__Problem details__: Would you set down every line of the data below exactly as it reads?

(Beginning of Record set)

Calculations on the gas-phase reaction SiH2(NEt2)2 + H2O → SiH2(NEt2)(OH) + HNEt2 with transition-state theory on CCSD(T)//PBE0-D3(BJ) (remark: not checked against measurements; the barrier from the reactants' complex may be much higher) yield a log10 of the pseudo-first-order rate coefficient (s⁻¹) at 200 °C under 100 Pa of the co-reactant of -6.1, a log10 of the pseudo-first-order rate coefficient (s⁻¹) at 300 °C under 100 Pa of the co-reactant of -4.8 and a log10 of the pseudo-first-order rate coefficient (s⁻¹) at 400 °C under 100 Pa of the co-reactant of -3.8.
With transition-state theory on r²SCAN-D4//PBE0-D3(BJ), we obtain for the gas-phase reaction Co(MeCp)(cod) + H2 → CoH(cod) + MeCpH (cod: 1,5-cyclooctadiene) (remark: not checked against measurements; the saddle lies below the separated products; a ground state's spin is unsure; the products need a change of spin; oxidative addition wasn't searched) a log10 of the pseudo-first-order rate coefficient (s⁻¹) at 200 °C under 100 Pa of the co-reactant of -18.5, a log10 of the pseudo-first-order rate coefficient (s⁻¹) at 300 °C under 100 Pa of the co-reactant of -14.4 and a log10 of the pseudo-first-order rate coefficient (s⁻¹) at 400 °C under 100 Pa of the co-reactant of -11.6.
With transition-state theory on PBE0-D3(BJ), we obtain for the gas-phase reaction Ti(OMe)4 + H2 → TiH(OMe)3 + MeOH (remark: not checked against measurements; the saddle lies below the separated products) a log10 of the pseudo-first-order rate coefficient (s⁻¹) at 200 °C under 100 Pa of the co-reactant of -10.8, a log10 of the pseudo-first-order rate coefficient (s⁻¹) at 300 °C under 100 Pa of the co-reactant of -8.2 and a log10 of the pseudo-first-order rate coefficient (s⁻¹) at 400 °C under 100 Pa of the co-reactant of -6.4.
Calculations on the gas-phase reaction Rh(iPr-amd)(chd) + NH3 → Rh(NH2)(chd) + HiPr-amd (chd: 1,3-cyclohexadiene, iPr-amd: N,N'-diisopropylacetamidinato) with transition-state theory on ωB97M(2)//PBE0-D3(BJ) (remark: not checked against measurements; the saddle lies below the separated products; the barrier from the reactants' complex may be much higher) yield a log10 of the pseudo-first-order rate coefficient (s⁻¹) at 200 °C under 100 Pa of the co-reactant of -4.2, a log10 of the pseudo-first-order rate coefficient (s⁻¹) at 300 °C under 100 Pa of the co-reactant of -1.8 and a log10 of the pseudo-first-order rate coefficient (s⁻¹) at 400 °C under 100 Pa of the co-reactant of -0.1.
With transition-state theory on PBE0-D3(BJ), we obtain for the gas-phase reaction HfCp2Me2 + H2O → HfCpMe2(OH) + CpH (remark: not checked against measurements; the barrier from the reactants' complex may be much higher) a log10 of the pseudo-first-order rate coefficient (s⁻¹) at 200 °C under 100 Pa of the co-reactant of -6.5, a log10 of the pseudo-first-order rate coefficient (s⁻¹) at 300 °C under 100 Pa of the co-reactant of -4.9 and a log10 of the pseudo-first-order rate coefficient (s⁻¹) at 400 °C under 100 Pa of the co-reactant of -3.7.
Calculations on the gas-phase reaction ZrCp2Me2 + NH3 → ZrCp2Me(NH2) + CH4 with transition-state theory on ωB97M(2)//PBE0-D3(BJ) (remark: not checked against measurements; the barrier from the reactants' complex may be much higher) yield a log10 of the pseudo-first-order rate coefficient (s⁻¹) at 200 °C under 100 Pa of the co-reactant of -6.3, a log10 of the pseudo-first-order rate coefficient (s⁻¹) at 300 °C under 100 Pa of the co-reactant of -4.9 and a log10 of the pseudo-first-order rate coefficient (s⁻¹) at 400 °C under 100 Pa of the co-reactant of -3.9.
With transition-state theory on CCSD(T)//PBE0-D3(BJ), we obtain for the gas-phase reaction Sn(NMe2)4 + H2S → Sn(NMe2)3(SH) + HNMe2 (remark: not checked against measurements; the reactants first form a complex; the barrier from the reactants' complex may be much higher) a log10 of the pseudo-first-order rate coefficient (s⁻¹) at 200 °C under 100 Pa of the co-reactant of 3.3, a log10 of the pseudo-first-order rate coefficient (s⁻¹) at 300 °C under 100 Pa of the co-reactant of 3.3 and a log10 of the pseudo-first-order rate coefficient (s⁻¹) at 400 °C under 100 Pa of the co-reactant of 3.3.
With transition-state theory on PBE0-D3(BJ), we obtain for the gas-phase reaction TiF4 + H2 → TiHF3 + HF (remark: not checked against measurements; the saddle lies below the separated products) a log10 of the pseudo-first-order rate coefficient (s⁻¹) at 200 °C under 100 Pa of the co-reactant of -14.1, a log10 of the pseudo-first-order rate coefficient (s⁻¹) at 300 °C under 100 Pa of the co-reactant of -10.8 and a log10 of the pseudo-first-order rate coefficient (s⁻¹) at 400 °C under 100 Pa of the co-reactant of -8.5.
With transition-state theory on r²SCAN-D4//PBE0-D3(BJ), we obtain for the gas-phase reaction BEt3 + H2O → BEt2(OH) + C2H6 (remark: not checked against measurements; the barrier from the reactants' complex may be much higher) a log10 of the pseudo-first-order rate coefficient (s⁻¹) at 200 °C under 100 Pa of the co-reactant of -6.1, a log10 of the pseudo-first-order rate coefficient (s⁻¹) at 300 °C under 100 Pa of the co-reactant of -4.6 and a log10 of the pseudo-first-order rate coefficient (s⁻¹) at 400 °C under 100 Pa of the co-reactant of -3.6.
Calculations on the gas-phase reaction MoCp(allyl)(CO)2 + NH3 → Mo(allyl)(NH2)(CO)2 + CpH with transition-state theory on PBE0-D3(BJ) (remark: not checked against measurements; the saddle lies below the separated products; the barrier from the reactants' complex may be much higher) yield a log10 of the pseudo-first-order rate coefficient (s⁻¹) at 200 °C under 100 Pa of the co-reactant of -19.2, a log10 of the pseudo-first-order rate coefficient (s⁻¹) at 300 °C under 100 Pa of the co-reactant of -15.4 and a log10 of the pseudo-first-order rate coefficient (s⁻¹) at 400 °C under 100 Pa of the co-reactant of -12.7.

(End of Record set)

__Solved problem__:
Calculations on the gas-phase reaction SiH2(NEt2)2 + H2O → SiH2(NEt2)(OH) + HNEt2 with transition-state theory on CCSD(T)//PBE0-D3(BJ) (remark: not checked against measurements; the barrier from the reactants' complex may be much higher) yield a log10 of the pseudo-first-order rate coefficient (s⁻¹) at 200 °C under 100 Pa of the co-reactant of -6.1, a log10 of the pseudo-first-order rate coefficient (s⁻¹) at 300 °C under 100 Pa of the co-reactant of -4.8 and a log10 of the pseudo-first-order rate coefficient (s⁻¹) at 400 °C under 100 Pa of the co-reactant of -3.8.
With transition-state theory on r²SCAN-D4//PBE0-D3(BJ), we obtain for the gas-phase reaction Co(MeCp)(cod) + H2 → CoH(cod) + MeCpH (cod: 1,5-cyclooctadiene) (remark: not checked against measurements; the saddle lies below the separated products; a ground state's spin is unsure; the products need a change of spin; oxidative addition wasn't searched) a log10 of the pseudo-first-order rate coefficient (s⁻¹) at 200 °C under 100 Pa of the co-reactant of -18.5, a log10 of the pseudo-first-order rate coefficient (s⁻¹) at 300 °C under 100 Pa of the co-reactant of -14.4 and a log10 of the pseudo-first-order rate coefficient (s⁻¹) at 400 °C under 100 Pa of the co-reactant of -11.6.
With transition-state theory on PBE0-D3(BJ), we obtain for the gas-phase reaction Ti(OMe)4 + H2 → TiH(OMe)3 + MeOH (remark: not checked against measurements; the saddle lies below the separated products) a log10 of the pseudo-first-order rate coefficient (s⁻¹) at 200 °C under 100 Pa of the co-reactant of -10.8, a log10 of the pseudo-first-order rate coefficient (s⁻¹) at 300 °C under 100 Pa of the co-reactant of -8.2 and a log10 of the pseudo-first-order rate coefficient (s⁻¹) at 400 °C under 100 Pa of the co-reactant of -6.4.
Calculations on the gas-phase reaction Rh(iPr-amd)(chd) + NH3 → Rh(NH2)(chd) + HiPr-amd (chd: 1,3-cyclohexadiene, iPr-amd: N,N'-diisopropylacetamidinato) with transition-state theory on ωB97M(2)//PBE0-D3(BJ) (remark: not checked against measurements; the saddle lies below the separated products; the barrier from the reactants' complex may be much higher) yield a log10 of the pseudo-first-order rate coefficient (s⁻¹) at 200 °C under 100 Pa of the co-reactant of -4.2, a log10 of the pseudo-first-order rate coefficient (s⁻¹) at 300 °C under 100 Pa of the co-reactant of -1.8 and a log10 of the pseudo-first-order rate coefficient (s⁻¹) at 400 °C under 100 Pa of the co-reactant of -0.1.
With transition-state theory on PBE0-D3(BJ), we obtain for the gas-phase reaction HfCp2Me2 + H2O → HfCpMe2(OH) + CpH (remark: not checked against measurements; the barrier from the reactants' complex may be much higher) a log10 of the pseudo-first-order rate coefficient (s⁻¹) at 200 °C under 100 Pa of the co-reactant of -6.5, a log10 of the pseudo-first-order rate coefficient (s⁻¹) at 300 °C under 100 Pa of the co-reactant of -4.9 and a log10 of the pseudo-first-order rate coefficient (s⁻¹) at 400 °C under 100 Pa of the co-reactant of -3.7.
Calculations on the gas-phase reaction ZrCp2Me2 + NH3 → ZrCp2Me(NH2) + CH4 with transition-state theory on ωB97M(2)//PBE0-D3(BJ) (remark: not checked against measurements; the barrier from the reactants' complex may be much higher) yield a log10 of the pseudo-first-order rate coefficient (s⁻¹) at 200 °C under 100 Pa of the co-reactant of -6.3, a log10 of the pseudo-first-order rate coefficient (s⁻¹) at 300 °C under 100 Pa of the co-reactant of -4.9 and a log10 of the pseudo-first-order rate coefficient (s⁻¹) at 400 °C under 100 Pa of the co-reactant of -3.9.
With transition-state theory on CCSD(T)//PBE0-D3(BJ), we obtain for the gas-phase reaction Sn(NMe2)4 + H2S → Sn(NMe2)3(SH) + HNMe2 (remark: not checked against measurements; the reactants first form a complex; the barrier from the reactants' complex may be much higher) a log10 of the pseudo-first-order rate coefficient (s⁻¹) at 200 °C under 100 Pa of the co-reactant of 3.3, a log10 of the pseudo-first-order rate coefficient (s⁻¹) at 300 °C under 100 Pa of the co-reactant of 3.3 and a log10 of the pseudo-first-order rate coefficient (s⁻¹) at 400 °C under 100 Pa of the co-reactant of 3.3.
With transition-state theory on PBE0-D3(BJ), we obtain for the gas-phase reaction TiF4 + H2 → TiHF3 + HF (remark: not checked against measurements; the saddle lies below the separated products) a log10 of the pseudo-first-order rate coefficient (s⁻¹) at 200 °C under 100 Pa of the co-reactant of -14.1, a log10 of the pseudo-first-order rate coefficient (s⁻¹) at 300 °C under 100 Pa of the co-reactant of -10.8 and a log10 of the pseudo-first-order rate coefficient (s⁻¹) at 400 °C under 100 Pa of the co-reactant of -8.5.
With transition-state theory on r²SCAN-D4//PBE0-D3(BJ), we obtain for the gas-phase reaction BEt3 + H2O → BEt2(OH) + C2H6 (remark: not checked against measurements; the barrier from the reactants' complex may be much higher) a log10 of the pseudo-first-order rate coefficient (s⁻¹) at 200 °C under 100 Pa of the co-reactant of -6.1, a log10 of the pseudo-first-order rate coefficient (s⁻¹) at 300 °C under 100 Pa of the co-reactant of -4.6 and a log10 of the pseudo-first-order rate coefficient (s⁻¹) at 400 °C under 100 Pa of the co-reactant of -3.6.
Calculations on the gas-phase reaction MoCp(allyl)(CO)2 + NH3 → Mo(allyl)(NH2)(CO)2 + CpH with transition-state theory on PBE0-D3(BJ) (remark: not checked against measurements; the saddle lies below the separated products; the barrier from the reactants' complex may be much higher) yield a log10 of the pseudo-first-order rate coefficient (s⁻¹) at 200 °C under 100 Pa of the co-reactant of -19.2, a log10 of the pseudo-first-order rate coefficient (s⁻¹) at 300 °C under 100 Pa of the co-reactant of -15.4 and a log10 of the pseudo-first-order rate coefficient (s⁻¹) at 400 °C under 100 Pa of the co-reactant of -12.7.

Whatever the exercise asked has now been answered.